*GOAL OF THE EXERCISE:*
Your answer should be the lines from the start of the records through the line with "DFT results", copied word for word.

[[ THE INPUT open ]]

First-principles data

[HSEsol+SOC] Zr3RhSi3Ge2 in P-62m (remark: doubtful): density of states within about 0.2 eV of the Fermi energy = 0.371 states/eV per atom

DFT results

Compound & Case & Functional & Remark & Number of electrons donated to the metal gate by the defect, Bader partitioning & Bader partial charge of F [e] \\
\hline
interstitial F in a heterostructure of monoclinic HfO$_2$(010) between TiN(001) electrodes carrying 3.7 extra O per square nanometre & 2.6 Å from the electrode's outer plane at interface 1, 9.4×10¹³ per cm² & HSE06 & one site in one model & -0.41 & -0.78 \\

[[ THE INPUT closed ]]

*RESULT:*
First-principles data

[HSEsol+SOC] Zr3RhSi3Ge2 in P-62m (remark: doubtful): density of states within about 0.2 eV of the Fermi energy = 0.371 states/eV per atom

DFT results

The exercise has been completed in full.